Task details: All lines in the records below with the word "beryllium" must be returned.

---------- Supplied information ----------

Machine-learning estimates, not calculations

Q: What does ML-predicted HSE06 give for substitutional Sn on the Ga sublattice beside Na replacing a Zn atom in InGaZnO4 (P2/m) (an ordered alloy) (remark: shallow levels aren't counted)?
A: The transition level below conduction band (+1/0) is 2.88 eV.

Task: estimate the estimated HSE06 result for the first-neighbour pair formed by an interstitial K atom and Te on the O sublattice in ferroelectric orthorhombic HfO2 (remark: shallow levels aren't counted).
Answer: ε(-1/-3) measured down from the conduction band edge 0.3 eV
Rough figures, taken from calculations and perturbed at random

cubic yttrium sesquioxide in Ia-3, nearest-neighbor Hf_{Y}–Al_{Y} pair | approximate HSE06 | E_bind ((Al_{Y}-Hf_{Y})′ from Al_{Y}′ + Hf_{Y}^{×}, energy released on pairing): 0.79 eV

Surrogate-model predictions

hexagonal TaSi2 (10-10)/orthorhombic Na2PtO2 (001) stack by ML-predicted r2SCAN+rVV10 (remark: this method failed a lab check: work of separation) → work of separation 1.7 J/m²
A15 Nb3Au (110)/hexagonal Cd (10-10) stack by ML-predicted r2SCAN+rVV10 → work of separation 2.9 J/m²
IrO2 (110) with a Re (0001) overlayer by ML-predicted r2SCAN+rVV10 (remark: this method has passed no lab check, and failed one on pairs that react) → work of separation 3.5 J/m²
hexagonal LaZn5 (0001)/CsCl-type YbIn (111) stack by ML-predicted r2SCAN+rVV10 → work of separation 2.6 J/m²
Pmmn Ag3Sn(001) on P6/mmm LaGa2(0001) by ML-predicted r2SCAN+rVV10 → work of separation 2.1 J/m²
rock-salt NaI (100)/pyrochlore Gd2Ti2O7 (100) stack by ML-predicted r2SCAN+rVV10 → work of separation 0.4 J/m²
rhombohedral B6P (10-11)/spinel ZnRh2O4 (110) stack by ML-predicted r2SCAN+rVV10 → work of separation 3.5 J/m²
cubic LaPb3 (111)/rhombohedral Ba2BiSbO6 (0001) stack by ML-predicted r2SCAN+rVV10 (remark: this method failed a lab check: work of separation) → work of separation 1.1 J/m²
cubic Laves phase PrPt2 (110)/perovskite GdGaO3 (001) stack by ML-predicted r2SCAN+rVV10 (remark: this method failed a lab check: work of separation) → work of separation 2.1 J/m²
α-V2C (110)/cubic Rb2SnCl6 (110) stack by ML-predicted r2SCAN+rVV10 (remark: this method failed a lab check: work of separation) → work of separation 1.8 J/m²
cubic PtAl (110)/tetragonal Fe2B (101) stack by ML-predicted r2SCAN+rVV10 → work of separation 3.7 J/m²
I4/mcm Co2B(211) on P21/m MoTe2(001) by ML-predicted r2SCAN+rVV10 → work of separation 1.4 J/m²
cubic ScNiBi (100)/monoclinic As2Se3 (010) stack by ML-predicted r2SCAN+rVV10 → work of separation 1 J/m²
cubic Fe (110)/rhombohedral RbSmO2 (10-14) stack by ML-predicted r2SCAN+rVV10 (remark: this method failed a lab check: work of separation) → work of separation 1 J/m²
cubic Fe (110)/trigonal GeO2 (10-11) stack by ML-predicted r2SCAN+rVV10 (remark: this method failed a lab check: work of separation) → work of separation 2.1 J/m²
orthorhombic YSi (111)/cubic Cu3TaS4 (110) stack by ML-predicted r2SCAN+rVV10 (remark: this method failed a lab check: work of separation) → work of separation 1.3 J/m²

Estimates for ideal, clean interfaces

When I4/mcm Cr5B3(112) on P63/mmc La(0001) is calculated with ML-predicted r²SCAN+rVV10, the W_sep is 3.43 J/m2.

Read every value below as a machine-learned estimate of what the stated method would give, not as a calculation or measurement. Some random noise has been added.

The entry for Zn on a host lattice site at an interface site in the Hf2Au/SiGe (110) stack (remark: an idealized interface) records the estimated r²SCAN minimum segregation energy (interface minus semiconductor interior, at the most favourable site) as about -1.7 eV.
The estimated r²SCAN segregation energy (minimum dopant energy over interface sites minus its energy within the semiconductor) for the Ti3Pt5 (relaxed from COD 1522192)/Si (111) heterointerface hosting a single Ta interstitial (remark: an idealized interface) is -2.39 eV.
With the estimated HSE06 functional, the binding energy (positive if they attract) (between neutral defects) for the Cl-Se pair (Cl$_{i}$–Se$_{Si}$) in silicon works out to 1.05 eV.
At the estimated HSE06 level, the binding energy (positive if they attract) (between neutral defects) for the F-Pd pair (F_O–Pd_Zn) in wurtzite OZn (P6_3mc) is 1.8 eV.
Estimated r²SCAN predicts the segregation energy (minimum dopant energy over interface sites minus its energy within the semiconductor) for a single Ni interstitial placed at the ErBi-on-Si (111) interface (remark: an idealized interface) to be -1.91 eV.
As for Hf-terminated SrHfO3 (101) (orthorhombic perovskite type) covered first with S at 0.85 monolayer coverage and then with TiAl (101) (remark: not checked against measurements), the interfacial work of separation (both surfaces relaxed, impurity retained by the one that binds it more strongly) with estimated r²SCAN comes out at 0.35 J/m2.
The entry for the barium–indium complex ($\mathrm{Ba_{Si}}$–$\mathrm{In_{Si}}$) in zinc-blende SiGe (F$\bar{4}$3m, cubic, long-range-ordered alloy) records the estimated HSE06 binding energy of the complex for neutral pair from neutral constituents (isolated defects minus complex) as 0.18 eV.
Method: estimated r²SCAN; property: impurity-modified work of separation; structure: RuAl (110)/LaScO3 (001) (orthorhombic perovskite type) with 5.4e14 atoms/cm² of H between film and substrate (remark: not checked against measurements); value: 1.14 J/m2.
For the complex formed by interstitial boron and substitutional antimony on the carbon site in 3C-SiC, the estimated HSE06 E_bind (> 0 is attractive) for neutral defects is -0.2 eV.
Turning to interstitial O next to interstitial Pd in zinc-blende SiGe (F-43m, an ordered alloy), the estimated HSE06 complex binding energy for neutral pair from neutral constituents (positive if bound) amounts to about 0.7 eV.
Estimated by a model fitted to DFT

Q: What does surrogate r2SCAN+rVV10 give for orthorhombic perovskite sodium magnesium fluoride (010) on top of cubic calcium oxide (100)?
A: The work of interfacial separation is 0.7 J m-2.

These calculated values have been blurred a little, so none is exact

## ordered In0.5Ga0.5As (space group P-4m2), interstitial Sb (Sb_{i}) diffusion, ordered zinc-blende, q = +1
approximate HSE06 results
remark: The search reached its limit of time before it had tried every likely hop, so a lower path is likelier than usual
migration barrier (along [1 0 0]): 0.53 eV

Estimated by a model fitted to DFT

ML-predicted DFT-HSE06 gives a carbon interstitial paired with lutetium substituting for hafnium in monoclinic HfO2 (space group P21/c) an association energy for Lu_Hf^{-1} + C_i^{-2} -> (Lu_Hf-C_i)^{-3} (positive means attraction) of -0.2 eV.
ML-predicted DFT-HSE06 gives Ti on Ga's site next to interstitial Mn in wurtzite GaN (space group P63mc) an association energy for Ti_Ga^{0} + Mn_i^{0} -> (Ti_Ga-Mn_i)^{0} (positive means attraction) of 0.79 eV.
ML-estimated DFT-HSE06 predicts that tantalum substituting for aluminum paired with hafnium substituting for aluminum in α-Al2O3 has an association energy for n-type limit, E_F = E_c (positive means attraction) of 1.66 eV.
estimated DFT-HSE06 predicts that the germanium self-interstitial paired with a substitutional tellurium atom in diamond-cubic Ge (space group Fd-3m) has an association energy for Te_Ge^{+2} + Ge_i^{0} -> (Te_Ge-Ge_i)^{+2} (positive means attraction) of 0.19 eV.
ML-estimated DFT-HSE06 gives niobium substituting for zirconium paired with magnesium substituting for zirconium in monoclinic ZrO2 an association energy for Mg_Zr^{+1} + Nb_Zr^{+1} -> (Mg_Zr-Nb_Zr)^{+2} (positive means attraction) of 0.03 eV.
ML-estimated DFT-HSE06 gives a vanadium interstitial paired with a substitutional arsenic atom in diamond cubic Si (space group Fd-3m) an association energy for As_Si^{+1} + vanadium_i^{+1} -> (As_Si-vanadium_i)^{+2} (positive means attraction) of -0.27 eV.
ML-predicted DFT-HSE06 predicts that a nickel interstitial paired with titanium substituting for scandium in cubic Sc2O3 has an association energy for neutral defects (positive means attraction) of 0.5 eV.
estimated DFT-HSE06 gives gallium substituting for silicon paired with fluorine substituting for silicon in 4H-SiC (space group P63mc) an association energy for n-type limit, E_F = E_c (positive means attraction) of 0 eV.
ML-predicted DFT-HSE06 gives a beryllium interstitial paired with gallium substituting for silicon in α-quartz SiO2 (space group P3221) an association energy for Ga_Si^{-1} + Be_i^{0} -> (Ga_Si-Be_i)^{-1} (positive means attraction) of 0.59 eV.
ML-predicted DFT-HSE06 gives sulfur substituting for oxygen paired with magnesium substituting for zinc in monoclinic InGaZnO4 (space group P2/m) (an ordered alloy) an association energy for Mg_Zn^{0} + S_O^{+4} -> (Mg_Zn-S_O)^{+4} (positive means attraction) of -0.14 eV.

In place of calculations or measurements, all entries below give a machine-learned model's estimate of what the named method would yield. Some random noise has been added.

The binding energy of the complex (neutral pair from neutral constituents, isolated defects minus complex) that ML-estimated HSE06 assigns to a vacancy of Si next to interstitial Cu in HfSiO4 (I41/amd) is 8.6 eV.
Checked the ML-estimated HSE06 binding energy of the complex (positive = bound) for neutral pair from neutral constituents for La on Be's site next to Si on Be's site in wurtzite BeO (P63mc) and got -0.4 eV.
Next is a Re–Cl defect pair (Re_Al–Cl_O) in θ-alumina (C2/m, No. 12), where ML-estimated HSE06 puts the binding energy (positive if they attract) (between neutral defects) at 0.7 eV.
Method: ML-estimated HSE06; property: binding energy E_b for neutral pair from neutral constituents (isolated defects minus complex); structure: a vacancy of P next to Au on Ga's site in zinc-blende GaP (F-43m); value: 2.7 eV.
Question: For an added platinum atom on top of the layer as a nearest neighbour of arsenic at a site normally held by Se in monolayer molybdenum diselenide, what is the pair binding strength (energy by which the neutral pair lies below its separate neutral constituents) in ML-estimated HSE06? Answer: about 2.0 eV.
For the S_i-As_S complex in molybdenite (MoS2) (P63/mmc, #194), the ML-estimated HSE06 pair binding energy for neutral defects (energy released on pairing) is 0.2 eV.
For the pairing energy (positive means attraction) for neutral defects of Ba_Ti-Zr_Ti in rutile (titanium(IV) oxide), ML-estimated HSE06 yields -0.3 eV.
For reference, the ML-estimated HSE06 binding energy Eb for neutral defects (> 0 is attractive) for a nearest-neighbor Cr_i–Ag_La pair in hexagonal La2O3 is 5.8 eV.
For the binding energy (isolated defects minus complex) for neutral defects of substitutional arsenic on the carbon site complexed with substitutional rhenium on the silicon site (AsC–ReSi) in 3C-SiC, ML-estimated HSE06 yields 1.9 eV.
For reference, the ML-estimated HSE06 binding energy (positive if they attract) (between neutral defects) for a carbon–ruthenium defect pair (C_Zr–Ru_i) in monoclinic zirconia (#14) is 3.0 eV.

Machine-learning estimates, not calculations

Calculations on silicon-vacancy-assisted migration of silicon-site bismuth in 3C-silicon carbide (F-43m) (+2 charge state) with estimated r2SCAN meta-GGA yield a migration barrier of 6.88 eV.

Calculations on interstitial chromium diffusion in corundum aluminium oxide (R-3c) (+1 charge state) with ML-estimated HSE06 hybrid DFT yield a migration barrier of 3.19 eV.

With surrogate HSE06 hybrid DFT, we obtain for interstitial iodine diffusion in germanium (+1 charge state) a migration barrier of 1.74 eV.

With ML-estimated HSE06 hybrid DFT, we obtain for interstitial phosphorus diffusion in bixbyite yttrium(III) oxide (Ia-3) (-1 charge state) a migration barrier of 1.47 eV.

Calculations on interstitial gold diffusion in wurtzite beryllia (P6₃mc) (-1 charge state) with ML-estimated r2SCAN meta-GGA yield a migration barrier of 1.13 eV.

With estimated r2SCAN meta-GGA, we obtain for interstitial chromium diffusion in monoclinic zirconium oxide (P2₁/c) (neutral) a migration barrier of 2.41 eV.

With estimated r2SCAN meta-GGA, we obtain for oxygen-vacancy-assisted migration of oxygen-site tellurium in tetragonal stannous oxide (P4/nmm) (+2 charge state) a migration barrier of 1.87 eV.

Calculations on gallium-vacancy-assisted migration of gallium-site zirconium in gallium antimonide (-2 charge state) with ML-estimated r2SCAN meta-GGA yield a migration barrier of 1.9 eV.

With ML-estimated r2SCAN meta-GGA, we obtain for Lu migration by the vacancy mechanism in Ru (P63/mmc) (hcp, on Ru's site, paired with a vacancy of Ru) a migration barrier of 2.61 eV.

Calculations on interstitial argon diffusion in ordered crystalline IGZO (P2/m) (neutral) with ML-predicted HSE06 hybrid DFT yield a migration barrier of 0.89 eV.

With surrogate HSE06 hybrid DFT, we obtain for interstitial platinum diffusion in rhombohedral yttrium oxyfluoride (R-3m) (neutral) a migration barrier of 1.41 eV.

Calculations on interstitial silver diffusion in diamond-cubic carbon (Fd-3m) (neutral) with ML-HSE06 hybrid DFT yield a migration barrier of 2.04 eV.

With ML-HSE06 hybrid DFT, we obtain for Co migration by the interstitial mechanism in TiO2 (P42/mnm) (rutile, charge 0) a migration barrier of 0.46 eV.

Calculations on hafnium-vacancy-assisted migration of hafnium-site copper in monoclinic hafnium dioxide (P2₁/c) (-6 charge state) with estimated r2SCAN meta-GGA yield a migration barrier of 2.43 eV.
Calculated results with some random noise added

Task: estimate the approximate HSE06 result for a vacant O site directly beside a vacant O site in rutile GeO2.
Answer: thermodynamic +2/+1 level above the valence band 2.5 eV

Q: What does approximate HSE06 give for Cu in place of one Zn atom in wurtzite ZnO?
A: The transition level above valence band (+1/0) is -0.19 eV.

Task: estimate the approximate r2SCAN result for mobile interstitial F with charge -1 in HfO2 (polar orthorhombic).
Answer: diffusion barrier (along [1 0 0]) 0.73 eV

Task: estimate the approximate HSE06 result for a H atom at an interstitial site paired with an O_i interstitial in Hf0.5Zr0.5O2 in hafnia's polar orthorhombic form, with Hf and Zr in alternate (001) planes.
Answer: thermodynamic charge transition level (+2/+1) from the valence band 0.86 eV

Q: What does approximate HSE06 give for Sc substituting for Si beside substitutional Cl on the C sublattice in 4H-SiC?
A: The position of the -1/-2 level above the VBM is 2.85 eV.

Task: estimate the approximate r2SCAN result for diffusing Na interstitials carrying total charge +1 in ZnTe in F-43m (zinc-blende).
Answer: energy barrier for diffusion (excluding formation) (in all three dimensions) 1.14 eV

Q: What does approximate HSE06 give for the nearest-neighbour pair of the Mg-on-Al substitution and the N-on-O substitution in rhombohedral LaAlO3?
A: The position of the -1/-2 level above the VBM is 1.86 eV.

Task: estimate the approximate HSE06 result for the +3 state of B(i) in α-quartz SiO2.
Answer: kinetic barrier to long-range diffusion (along [0 0 1]) 1.04 eV

Q: What does approximate HSE06 give for Si on Al's site next to a vacancy of O in theta-Al2O3 in C2/m (remark: Si_Al–v_O(+3) has rearranged away from the named sites)?
A: The stabilization energy of the pair in Si_Al(+1) + v_O(+2) → Si_Al–v_O(+3) is -0.67 eV.

Q: What does approximate HSE06 give for the Al_La-Zr_La pair in hexagonal La2O3 (remark: the host may rearrange around Al_La–Zr_La(+2))?
A: The binding energy (positive if they attract) (Al_La(+1) + Zr_La(+1) → Al_La–Zr_La(+2)) is 0.42 eV.

Q: What does approximate HSE06 give for C at a site normally held by As adjacent to O occupying one As site in zinc-blende AlAs in F-43m?
A: The binding energy (positive if they attract) (C_As(-1) + O_As(-1) → C_As–O_As(-2)) is -0.26 eV.

Q: What does approximate r2SCAN give for vacancy-mediated germanium diffusion in C in Fd-3m (diamond-cubic, on C's site, paired with a vacancy of C, charge -2)?
A: The long-range migration barrier (in all three dimensions) is 8.13 eV.

Task: estimate the approximate HSE06 result for Ti on the Si sublattice immediately neighbouring a vacancy left by a missing N atom in β-Si3N4.
Answer: binding energy (positive if they attract) (Fermi level at the valence band's top) 0.35 eV

Task: estimate the approximate r2SCAN result for Au migration by the vacancy mechanism in W in Im-3m (bcc, on W's site, paired with a vacancy of W).
Answer: rate-limiting migration barrier (in all three dimensions) 2.12 eV

Task: estimate the approximate HSE06 result for oxygen substituting for arsenic beside magnesium replacing a gallium atom in cubic GaAs.
Answer: distance of the 0/-1 level below the conduction band 0.14 eV

Task: estimate the approximate HSE06 result for Be on B's site next to C on As's site in zinc-blende BAs (remark: Be_B–C_As(0) may not be converged).
Answer: thermodynamic charge transition level (0/-1) from the valence band -0.12 eV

Estimated by a model fitted to DFT

rhombohedral LaAlO3, Nb_int(+5); ML-predicted r2SCAN; hopping barrier for long-range diffusion 3.22 eV
ZrO2 (P21/c), diffusing Au interstitials carrying total charge +1, monoclinic; estimated r2SCAN; rate-limiting migration barrier 2.4 eV
Ir (Fm-3m), chlorine hopping via vacancies, fcc, on Ir's site, paired with a vacancy of Ir; surrogate r2SCAN; migration barrier 1.71 eV
Sc2O3 (Ia-3), Cu interstitial with charge +1, bixbyite; ML-predicted r2SCAN; long-range migration barrier 0.78 eV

Surrogate-model predictions

1. FeAl3Si2 (001)/IrGe4 (10-11): ML-predicted r2SCAN+rVV10 work of separation 2.64 J/m²
2. P4/mbm V3B2(110) on P63/mmc PdTe(10-10): ML-predicted r2SCAN+rVV10 work of separation 3.38 J/m²
3. SrHg (110)/dimolybdenum nitride (100): ML-predicted r2SCAN+rVV10 work of separation 1.85 J/m²
4. tantalum nitride (10-10) (P-6m2)/platinum manganese (001): ML-predicted r2SCAN+rVV10 work of separation 3.6 J/m²
5. Pm-3m ZrRu(110) on P4/mmm CoPt(101): ML-predicted r2SCAN+rVV10 work of separation 4.55 J/m²
6. platinum(II) sulfide (100)/gallium antimonide (110): ML-predicted r2SCAN+rVV10 work of separation 1.25 J/m²
7. erbium (0001)/Mo3B2 (110): ML-predicted r2SCAN+rVV10 work of separation 4.32 J/m²
8. P21/m HfTe3(001) on P213 PtAl(100): ML-predicted r2SCAN+rVV10 work of separation 0.91 J/m²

Estimated by a model fitted to DFT

| Crystal | Symmetry | System | Method | Result |
|---|---|---|---|---|
| 3C-SiC | F-43m | Al on Si's site next to Sn on Si's site | ML-predicted DFT-HSE06 | E_bind (positive = bound) for (Al_Si–Sn_Si) (q = -1) formed from Al_Si (q = -1) + Sn_Si (q = 0) -0.05 eV |
| rutile SnO2 | P42/mnm | interstitial Cl next to interstitial vanadium (V, which isn't a vacancy) | surrogate DFT-HSE06 | E_bind (positive = bound) for (Cl_i–vanadium_i) (q = +1) formed from Cl_i (q = +1) + vanadium_i (q = 0) 0.72 eV |
| CuAu-I ordered InGaAs2 | P-4m2, tetragonal | Ta_In–Be_i, ordered alloy | ML-estimated DFT-HSE06 | E_bind (positive = bound) for (Ta_In–Be_i) (q = +2) formed from Ta_In (q = 0) + Be_i (q = +2) 0.32 eV |
| IGZO | P2/m, monoclinic | Nb_Zn–Sn_In, ordered alloy | ML-DFT-HSE06 | E_bind (positive = bound) for neutral defects -0.28 eV |
| wurtzite gallium nitride | - | O_N–Y_Ga | surrogate DFT-HSE06 | E_bind (positive = bound) for (O_N–Y_Ga) (q = +1) formed from O_N (q = +1) + Y_Ga (q = 0) 0.45 eV |
| cubic yttria | Ia-3, cubic | Ti_Y–H_i | estimated DFT-HSE06 | E_bind (positive = bound) for (Ti_Y–H_i) (q = +2) formed from Ti_Y (q = +1) + H_i (q = +1) 0.2 eV |
| zinc-blende GaAs | F-43m | Hf on Ga's site next to Mo on Ga's site | ML-predicted DFT-HSE06 | E_bind (positive = bound) for (Hf_Ga–Mo_Ga) (q = +1) formed from Hf_Ga (q = +1) + Mo_Ga (q = 0) 0.15 eV |
| α-quartz silica | P3221, trigonal | As_O–F_O | ML-predicted DFT-HSE06 | E_bind (positive = bound) for neutral defects 4.18 eV |
| α-tin monoxide | P4/nmm, tetragonal | B_Sn–Sc_Sn | estimated DFT-HSE06 | E_bind (positive = bound) for (B_Sn–Sc_Sn) (q = 0) formed from B_Sn (q = +1) + Sc_Sn (q = -1) 0.55 eV |
| rutile titanium dioxide | P42/mnm, tetragonal | F_O–Cu_i | ML-estimated DFT-HSE06 | E_bind (positive = bound) for neutral defects 0.15 eV |
| diamond cubic Si | Fd-3m | Sb on Si's site next to interstitial vanadium (V, which isn't a vacancy) | surrogate DFT-HSE06 | E_bind (positive = bound) for neutral defects 0.34 eV |
| corundum (aluminum oxide) | - | complex of a substitutional calcium impurity at the aluminum site and vanadium in an interstitial position | ML-estimated DFT-HSE06 | E_bind (positive = bound) for (Ca_Al–vanadium_i) (q = +2) formed from Ca_Al (q = -1) + vanadium_i (q = +3) 1.71 eV |
| carbon | Fd-3m, cubic | Mg_C–Pt_C | surrogate DFT-HSE06 | E_bind (positive = bound) for (Mg_C–Pt_C) (q = +2) formed from Mg_C (q = +1) + Pt_C (q = +1) 5.22 eV |
| diamond-cubic germanium | Fd-3m, cubic | Cd_Ge–La_Ge | ML-DFT-HSE06 | E_bind (positive = bound) for neutral defects 1.58 eV |
| monoclinic HfO2 | P21/c | Re on Hf's site next to interstitial F | surrogate DFT-HSE06 | E_bind (positive = bound) for (Re_Hf–F_i) (q = +2) formed from Re_Hf (q = +3) + F_i (q = -1) 0.83 eV |
| w-aluminum nitride | - | Sn_Al–Va_N | ML-estimated DFT-HSE06 | E_bind (positive = bound) for (Sn_Al–Va_N) (q = -2) formed from Sn_Al (q = -1) + Va_N (q = -1) 2.97 eV |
Approximate values: calculated results with some random noise added.

Method: approximate r2SCAN+rVV10 with HSE06 band edges; property: ΔEc (antimonene relative to HgI2); structure: an antimonene/HgI2 heterobilayer; value: 0.39 eV.
For MoSeS on Mo0.75W0.25S2, the approximate r2SCAN+rVV10 with HSE06 band edges ΔEc (MoSeS relative to Mo0.75W0.25S2) is about -0.37 eV.
If approximate r2SCAN+rVV10 with HSE06 band edges is used for ZrNCl on PtSe2, the resulting ΔEc (ZrNCl relative to PtSe2) is -0.16 eV.
The approximate r2SCAN+rVV10 with HSE06 band edges functional places the ΔEc (LaOBr relative to Bi2Te3) for LaOBr on Bi2Te3 at about 2.3 eV.
Turning to a PtTeSe/HfS2 heterobilayer, the approximate r2SCAN+rVV10 with HSE06 band edges ΔEc (PtTeSe relative to HfS2) amounts to about 0.61 eV.
At the approximate r2SCAN+rVV10 with HSE06 band edges level, the ΔEc (CaI2 relative to InOBr) for a CaI2/InOBr heterobilayer is 1.82 eV.
What does approximate r2SCAN+rVV10 with HSE06 band edges give for the ΔEc (BN relative to MoSe2) of a BN/MoSe2 heterobilayer? 3.03 eV.
Property: ΔEc (Bi2Te2Se relative to ZrNBr); system: a Bi2Te2Se/ZrNBr heterobilayer; approximate r2SCAN+rVV10 with HSE06 band edges value: about -0.9 eV.
The approximate r2SCAN+rVV10 with HSE06 band edges ΔEc (WSe2 relative to PtSe2) for WSe2 on PtSe2 is about 0.2 eV.
Q: What is the approximate r2SCAN+rVV10 with HSE06 band edges ΔEc (ZrSeS relative to PtTeS) for a ZrSeS/PtTeS heterobilayer? A: about 0.7 eV.
Turning to SnS on ZrNI, the approximate r2SCAN+rVV10 with HSE06 band edges ΔEc (SnS relative to ZrNI) amounts to about 1.27 eV.

Surrogate-model predictions

Task: estimate the ML-predicted HSE06 result for the Te_O-Cl_i complex in rutile GeO2 (space group P42/mnm) (remark: shallow levels aren't counted).
Answer: transition level below conduction band (+5/+3) 3.56 eV

Q: What does ML-estimated HSE06 give for a nickel atom at an interstitial site beside substitutional silicon on the arsenic sublattice in ZB GaAs (remark: shallow levels aren't counted)?
A: The transition level below conduction band (0/-1) is 0.78 eV.

Task: estimate the surrogate HSE06 result for a Na interstitial beside Zr on the Si site in beta-Si3N4 (remark: shallow levels aren't counted).
Answer: transition level below conduction band (+1/0) 2.07 eV

Q: What does ML-predicted HSE06 give for the C_O-Fe_i pair in monoclinic HfO2 (remark: shallow levels aren't counted)?
A: The E_C − ε(+8/+6) is 4.28 eV.

Task: estimate the ML-HSE06 result for the K_i defect and one Mn atom in an interstitial position on neighbouring sites in zinc-blende InP (remark: shallow levels aren't counted).
Answer: transition level below conduction band (+2/+1) 0.59 eV

Task: estimate the ML-predicted HSE06 result for a pair made of a vanadium interstitial defect and Nb on the Cu site in Cu2O (space group Pn-3m) (remark: shallow levels aren't counted).
Answer: transition level below conduction band (+4/+3) 1.9 eV

Q: What does ML-estimated HSE06 give for the Cd_In-F_i complex in bixbyite In2O3 (remark: shallow levels aren't counted)?
A: The transition level below conduction band (+1/0) is 2.3 eV.

Task: estimate the ML-predicted HSE06 result for a nearest-neighbor pair of Ta in place of one Zr atom and Ta in place of one Zr atom in monoclinic ZrO2 (remark: shallow levels aren't counted).
Answer: +1/0 level below the conduction band minimum 0.69 eV

Task: estimate the ML-predicted HSE06 result for Mn on Ge's site next to interstitial O in zinc-blende SiGe (space group F-43m) (an ordered alloy) (remark: shallow levels aren't counted).
Answer: transition level below conduction band (+1/0) 0.79 eV

Q: What does estimated HSE06 give for Te on C's site next to interstitial C in C (space group Fd-3m) (remark: shallow levels aren't counted)?
A: The +2/+1 thermodynamic level below the CBM is 4.37 eV.

Task: estimate the estimated HSE06 result for substitutional beryllium on the molybdenum sublattice paired with an extra, interstitial oxygen atom in bulk 2H-MoS2 (remark: shallow levels aren't counted).
Answer: CBM-referenced depth of ε(-2/-3) 0.22 eV

Task: estimate the ML-predicted HSE06 result for B on Zr's site next to Mg on Hf's site in HfZrO4 (space group Pc) (an ordered alloy) (remark: shallow levels aren't counted).
Answer: transition level below conduction band (0/-1) 4.26 eV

----------

Written answer:
ML-predicted DFT-HSE06 gives a beryllium interstitial paired with gallium substituting for silicon in α-quartz SiO2 (space group P3221) an association energy for Ga_Si^{-1} + Be_i^{0} -> (Ga_Si-Be_i)^{-1} (positive means attraction) of 0.59 eV.
Task: estimate the estimated HSE06 result for substitutional beryllium on the molybdenum sublattice paired with an extra, interstitial oxygen atom in bulk 2H-MoS2 (remark: shallow levels aren't counted).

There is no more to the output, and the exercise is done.